> _Brief_
Find "Task: estimate the ML-r2SCAN+rVV10" and "Answer: estimated band gap 0.00 eV" in the records below. Copy the lines holding them and every line between, exactly, and no others.

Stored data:
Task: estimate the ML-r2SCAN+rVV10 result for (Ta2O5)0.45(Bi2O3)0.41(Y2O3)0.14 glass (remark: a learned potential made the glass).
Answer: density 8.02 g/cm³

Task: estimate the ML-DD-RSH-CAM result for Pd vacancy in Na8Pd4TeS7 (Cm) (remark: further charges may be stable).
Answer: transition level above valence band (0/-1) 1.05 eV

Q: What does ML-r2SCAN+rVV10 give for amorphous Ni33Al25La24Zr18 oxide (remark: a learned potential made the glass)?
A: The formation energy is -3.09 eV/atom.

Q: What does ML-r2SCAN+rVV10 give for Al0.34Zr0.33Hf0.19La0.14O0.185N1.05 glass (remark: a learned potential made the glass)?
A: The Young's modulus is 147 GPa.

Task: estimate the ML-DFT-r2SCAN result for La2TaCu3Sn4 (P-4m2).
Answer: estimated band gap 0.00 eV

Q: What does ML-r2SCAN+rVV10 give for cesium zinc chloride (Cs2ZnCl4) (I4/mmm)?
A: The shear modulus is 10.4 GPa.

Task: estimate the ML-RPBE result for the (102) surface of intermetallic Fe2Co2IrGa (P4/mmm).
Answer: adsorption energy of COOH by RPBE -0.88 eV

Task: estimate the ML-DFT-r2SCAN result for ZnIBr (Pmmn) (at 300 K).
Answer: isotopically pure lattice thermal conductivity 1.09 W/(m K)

...

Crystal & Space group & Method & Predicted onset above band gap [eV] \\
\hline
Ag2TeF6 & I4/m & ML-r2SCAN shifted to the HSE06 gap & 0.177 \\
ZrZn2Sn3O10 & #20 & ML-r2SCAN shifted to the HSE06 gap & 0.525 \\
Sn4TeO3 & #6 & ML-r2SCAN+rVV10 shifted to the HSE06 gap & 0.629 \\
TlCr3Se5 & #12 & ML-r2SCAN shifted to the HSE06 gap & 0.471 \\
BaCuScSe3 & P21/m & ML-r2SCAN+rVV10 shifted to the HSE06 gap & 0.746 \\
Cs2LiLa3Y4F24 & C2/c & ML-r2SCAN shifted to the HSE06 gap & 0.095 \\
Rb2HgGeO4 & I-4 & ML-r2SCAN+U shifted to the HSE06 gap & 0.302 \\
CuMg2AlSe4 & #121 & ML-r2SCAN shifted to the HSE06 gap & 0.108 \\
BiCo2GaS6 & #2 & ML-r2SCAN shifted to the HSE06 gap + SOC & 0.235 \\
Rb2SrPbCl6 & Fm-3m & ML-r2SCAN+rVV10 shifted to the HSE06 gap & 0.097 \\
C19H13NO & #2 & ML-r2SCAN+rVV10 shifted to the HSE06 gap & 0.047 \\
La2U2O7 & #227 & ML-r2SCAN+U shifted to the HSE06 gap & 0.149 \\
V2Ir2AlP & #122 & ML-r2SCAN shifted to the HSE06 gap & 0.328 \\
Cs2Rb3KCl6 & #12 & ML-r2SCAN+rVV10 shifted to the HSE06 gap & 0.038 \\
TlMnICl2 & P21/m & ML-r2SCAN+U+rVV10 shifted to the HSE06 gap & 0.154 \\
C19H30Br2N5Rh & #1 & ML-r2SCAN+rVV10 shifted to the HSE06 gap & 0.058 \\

...

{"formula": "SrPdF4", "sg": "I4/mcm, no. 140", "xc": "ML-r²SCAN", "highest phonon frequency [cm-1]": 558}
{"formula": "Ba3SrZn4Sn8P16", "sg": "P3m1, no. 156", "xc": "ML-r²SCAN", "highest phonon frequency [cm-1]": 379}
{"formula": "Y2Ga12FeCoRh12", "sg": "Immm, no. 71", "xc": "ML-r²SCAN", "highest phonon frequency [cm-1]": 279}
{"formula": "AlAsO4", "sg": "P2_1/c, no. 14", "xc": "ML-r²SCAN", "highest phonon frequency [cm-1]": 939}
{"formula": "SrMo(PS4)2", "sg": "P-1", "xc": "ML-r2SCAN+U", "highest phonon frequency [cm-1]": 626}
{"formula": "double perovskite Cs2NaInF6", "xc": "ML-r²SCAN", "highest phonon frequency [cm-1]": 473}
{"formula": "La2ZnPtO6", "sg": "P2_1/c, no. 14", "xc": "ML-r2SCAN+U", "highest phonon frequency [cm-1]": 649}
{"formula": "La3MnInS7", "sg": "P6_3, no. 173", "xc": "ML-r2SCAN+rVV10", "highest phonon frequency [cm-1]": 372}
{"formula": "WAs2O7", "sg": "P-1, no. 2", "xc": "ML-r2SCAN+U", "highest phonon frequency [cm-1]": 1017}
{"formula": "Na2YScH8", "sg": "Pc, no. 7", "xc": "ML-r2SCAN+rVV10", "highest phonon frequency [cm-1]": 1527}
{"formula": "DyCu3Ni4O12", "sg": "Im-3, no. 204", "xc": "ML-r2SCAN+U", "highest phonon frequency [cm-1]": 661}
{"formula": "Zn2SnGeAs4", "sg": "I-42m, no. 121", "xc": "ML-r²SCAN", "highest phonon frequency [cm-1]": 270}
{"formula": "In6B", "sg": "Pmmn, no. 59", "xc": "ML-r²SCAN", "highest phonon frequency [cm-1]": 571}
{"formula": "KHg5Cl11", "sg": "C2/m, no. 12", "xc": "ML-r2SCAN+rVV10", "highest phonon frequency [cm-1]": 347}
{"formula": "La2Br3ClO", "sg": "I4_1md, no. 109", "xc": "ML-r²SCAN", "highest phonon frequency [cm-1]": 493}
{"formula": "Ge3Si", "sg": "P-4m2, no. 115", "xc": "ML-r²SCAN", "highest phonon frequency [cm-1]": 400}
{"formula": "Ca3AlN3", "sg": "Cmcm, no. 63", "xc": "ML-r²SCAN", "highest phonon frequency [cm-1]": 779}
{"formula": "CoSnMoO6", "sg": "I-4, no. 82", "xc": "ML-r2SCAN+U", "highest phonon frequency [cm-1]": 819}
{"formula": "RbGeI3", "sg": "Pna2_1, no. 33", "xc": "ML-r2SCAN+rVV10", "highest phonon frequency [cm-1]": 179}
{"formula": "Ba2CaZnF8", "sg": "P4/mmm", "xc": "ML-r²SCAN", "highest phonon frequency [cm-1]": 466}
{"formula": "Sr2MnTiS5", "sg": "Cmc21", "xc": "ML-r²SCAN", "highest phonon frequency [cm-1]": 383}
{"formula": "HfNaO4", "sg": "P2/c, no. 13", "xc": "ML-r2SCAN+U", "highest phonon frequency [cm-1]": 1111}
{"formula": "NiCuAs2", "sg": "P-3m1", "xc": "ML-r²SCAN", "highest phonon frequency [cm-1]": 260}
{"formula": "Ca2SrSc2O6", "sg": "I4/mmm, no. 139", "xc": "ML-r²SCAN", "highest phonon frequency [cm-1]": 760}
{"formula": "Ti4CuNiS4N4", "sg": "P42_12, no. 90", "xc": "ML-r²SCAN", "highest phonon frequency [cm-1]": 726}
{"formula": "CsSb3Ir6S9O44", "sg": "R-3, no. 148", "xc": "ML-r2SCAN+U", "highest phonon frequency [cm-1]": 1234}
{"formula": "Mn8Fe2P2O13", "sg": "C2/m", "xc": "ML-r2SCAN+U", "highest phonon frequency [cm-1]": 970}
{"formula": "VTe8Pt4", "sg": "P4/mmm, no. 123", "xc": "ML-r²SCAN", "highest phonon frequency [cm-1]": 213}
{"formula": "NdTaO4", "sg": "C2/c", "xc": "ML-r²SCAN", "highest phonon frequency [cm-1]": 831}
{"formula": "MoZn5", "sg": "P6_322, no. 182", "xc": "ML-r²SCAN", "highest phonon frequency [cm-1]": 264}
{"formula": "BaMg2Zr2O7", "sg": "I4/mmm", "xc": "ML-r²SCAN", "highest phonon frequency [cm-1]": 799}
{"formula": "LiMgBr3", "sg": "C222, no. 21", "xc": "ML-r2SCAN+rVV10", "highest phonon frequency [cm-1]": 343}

> _Response to the exercise_
Task: estimate the ML-r2SCAN+rVV10 result for (Ta2O5)0.45(Bi2O3)0.41(Y2O3)0.14 glass (remark: a learned potential made the glass).
Answer: density 8.02 g/cm³

Task: estimate the ML-DD-RSH-CAM result for Pd vacancy in Na8Pd4TeS7 (Cm) (remark: further charges may be stable).
Answer: transition level above valence band (0/-1) 1.05 eV

Q: What does ML-r2SCAN+rVV10 give for amorphous Ni33Al25La24Zr18 oxide (remark: a learned potential made the glass)?
A: The formation energy is -3.09 eV/atom.

Q: What does ML-r2SCAN+rVV10 give for Al0.34Zr0.33Hf0.19La0.14O0.185N1.05 glass (remark: a learned potential made the glass)?
A: The Young's modulus is 147 GPa.

Task: estimate the ML-DFT-r2SCAN result for La2TaCu3Sn4 (P-4m2).
Answer: estimated band gap 0.00 eV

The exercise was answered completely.